■ **PROBLEM REQUIREMENTS**
Once you reach the line containing "a VPt3 contact" in the entries below, write out that line and each one after it down to the line containing "Within ML-r2SCAN with HSE06 band edges, a Nb2Se3", exactly and with nothing added.

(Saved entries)
Values estimated by a neural network for possibly hypothetical materials (not first-principles results)

formula; symmetry; functional; shear modulus [GPa]
NaPt3O6; Pcca, orthorhombic; ML-r²SCAN+U; 69
CdBe2O3; Cmc2_1, orthorhombic; ML-r²SCAN+rVV10; 85
Ca2CoZn5; Pmn21; ML-r²SCAN; 23.6
Y6Mg4Be3Co6Ni; P6_3/mmc, hexagonal; ML-r²SCAN; 32.9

Neural-network predictions for materials that may not exist.

Calculations on NbSi [C2/c] with ML-DFT-r2SCAN yield a predicted band gap of 0.00 eV.

With ML-DFT-r2SCAN, we obtain for BaMg2Rh [Pnma] a predicted band gap of 0.00 eV.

# Estimates from a network trained on simulations for possibly hypothetical materials (not simulated directly)

With ML-r2SCAN+rVV10, we obtain for Pb(111) in contact with AlF3(01−12) (remark: this method failed a lab check) an ideal work of separation of 0.24 J/m².
With ML-r2SCAN+rVV10, we obtain for Ir(111) in contact with CoSi2(110) (remark: this method failed a lab check) an ideal work of separation of 4.69 J/m².
Calculations on Cd(0001) in contact with Ti-terminated Ti2GaC(0001) with ML-r2SCAN+rVV10 (remark: this method failed a lab check) yield an ideal work of separation of 2.96 J/m².
With ML-r2SCAN+rVV10, we obtain for W(110) on Al-ended LiAlO2(101) (γ-LiAlO2 structure) (remark: this method failed a lab check) an ideal work of separation of 2.12 J/m².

Crystal; Space group; Method; Effective mass of electrons [mₑ]
monoclinic Cs2ThGe3TeS10; P2_1/c, no. 14; ML-r2SCAN; 3.5
triclinic C12H16O2; P-1, no. 2; ML-r2SCAN+rVV10; 4.5
Sr2Zn2Sb2O; P63/mmc; ML-r2SCAN+rVV10; 0.29
tetragonal Zn3Be3Se4S2; I-42d, no. 122; ML-r2SCAN; 0.38
LiZn2Au3O8; C2/m; ML-r2SCAN+U; 1.57
orthorhombic NaZnCl3; Cmc2_1, no. 36; ML-r2SCAN+rVV10; 0.46
monoclinic Rb2Pt(CO3)2; C2/m, no. 12; ML-r2SCAN; 1.05
NaAsTeO6; P-31c; ML-r2SCAN; 0.51
rhombohedral Ta3Nb(PO4)6; R3, no. 146; ML-r2SCAN+U; 6.4
orthorhombic calcium titanium oxide; Pbcm, no. 57; ML-r2SCAN; 0.88
monoclinic K3In2P3; P2_1/m, no. 11; ML-r2SCAN+rVV10; 0.220
triclinic C10H8FAsO2S; P-1, no. 2; ML-r2SCAN+rVV10; 5.3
{"compound": "Cu2GaSe3", "space_group": "Cc", "method": "ML-r²SCAN", "energy of formation [eV/atom]": -0.47}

an Ag3Sn contact to Si(111) was studied in ML-r2SCAN with HSE06 band edges (remark: this method failed a lab check), where its electron barrier height equals 0.68 eV.

Within ML-r2SCAN with HSE06 band edges, a TiNi contact to β-Ga2O3(001) (remark: this method failed a lab check) is found to have an electron barrier height of -0.07 eV.

Within ML-r2SCAN with HSE06 band edges, a Nb3Sb contact to H-terminated diamond(110) (remark: this method failed a lab check) is found to have an electron barrier height of 4.91 eV.

Within ML-r2SCAN with HSE06 band edges, a Nb3Ir contact to GaN(000-1) (remark: this method failed a lab check) is found to have an electron barrier height of 0.92 eV.

a Zr2Pd contact to H-terminated diamond(111) was studied in ML-r2SCAN with HSE06 band edges (remark: this method failed a lab check), where its electron barrier height equals 4.34 eV.

a ScGa2 contact to AlGaN2(000-1) was studied in ML-r2SCAN with HSE06 band edges (remark: this method failed a lab check), where its electron barrier height equals 1.57 eV.

Within ML-r2SCAN with HSE06 band edges, a Co contact to N-terminated diamond(100) (remark: this method failed a lab check) is found to have an electron barrier height of 3.20 eV.

an ErPt3 contact to 3C-SiC(110) was studied in ML-r2SCAN with HSE06 band edges (remark: this method failed a lab check; 4f levels left out), where its electron barrier height equals 0.64 eV.

a VPt3 contact to AlGaAs2(001) was studied in ML-r2SCAN with HSE06 band edges (remark: this method failed a lab check), where its electron barrier height equals 0.96 eV.

a PdTe2 contact to 6H-SiC(000-1) was studied in ML-r2SCAN with HSE06 band edges (remark: this method failed a lab check), where its electron barrier height equals 1.30 eV.

a LaH2 contact to F-terminated diamond(110) was studied in ML-r2SCAN with HSE06 band edges (remark: this method failed a lab check), where its electron barrier height equals 0.49 eV.

Within ML-r2SCAN with HSE06 band edges, a Nb2Se3 contact to BAs(001) (remark: this method failed a lab check) is found to have an electron barrier height of 1.31 eV.

Within ML-r2SCAN with HSE06 band edges, a TaS2 contact to Si(111) (remark: this method failed a lab check) is found to have an electron barrier height of 0.22 eV.

Within ML-r2SCAN with HSE06 band edges, a La3Sn7 contact to 4H-SiC(000-1) (remark: this method failed a lab check) is found to have an electron barrier height of 2.44 eV.

an YIr contact to CdSe(0001) was studied in ML-r2SCAN with HSE06 band edges (remark: this method failed a lab check), where its electron barrier height equals -0.51 eV.

a VIr contact to InGaAs2(001) was studied in ML-r2SCAN with HSE06 band edges (remark: this method failed a lab check), where its electron barrier height equals -0.03 eV.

* KIn3 [I-4m2]: ML-DFT (r2SCAN) rigidity modulus 15.5 GPa
* amorphous SnSe: ML-r²SCAN with HSE06's shift (remark: a learned potential made the glass; this method failed a lab check) predicted Tauc gap 0.88 eV
* tetragonal AgPd6Sn [P4/mmm]: ML-DFT (r2SCAN) unscreened plasma frequency 4.92 eV
* yttrium gallium garnet (Ga5O12Y3), Hf_Y: ML-hybrid DFT (HSE06) (remark: further charges may be stable) (1+/0) CTL above the VBM 5.07 eV
* La2Y7AlTe5 [Cmmm]: ML-r²SCAN+rVV10 rigidity modulus 33.8 GPa
* In0.25Al0.75Sb/In0.5Al0.1875Ga0.3125As on InP(001): ML-HSE06 + spin-orbit coupling (remark: this method failed a lab check) Ec(second layer) - Ec(first layer) -0.65 eV
* trigonal CGa2Ti6 [P-3m1]: ML-DFT (PBEsol) bulk modulus K 135 GPa
* tetragonal FeK6O4 [P42/nmc]: ML-r²SCAN+U CBM effective mass 0.54 m₀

■ **ANSWER TO THIS TASK**
a VPt3 contact to AlGaAs2(001) was studied in ML-r2SCAN with HSE06 band edges (remark: this method failed a lab check), where its electron barrier height equals 0.96 eV.

a PdTe2 contact to 6H-SiC(000-1) was studied in ML-r2SCAN with HSE06 band edges (remark: this method failed a lab check), where its electron barrier height equals 1.30 eV.

a LaH2 contact to F-terminated diamond(110) was studied in ML-r2SCAN with HSE06 band edges (remark: this method failed a lab check), where its electron barrier height equals 0.49 eV.

Within ML-r2SCAN with HSE06 band edges, a Nb2Se3 contact to BAs(001) (remark: this method failed a lab check) is found to have an electron barrier height of 1.31 eV.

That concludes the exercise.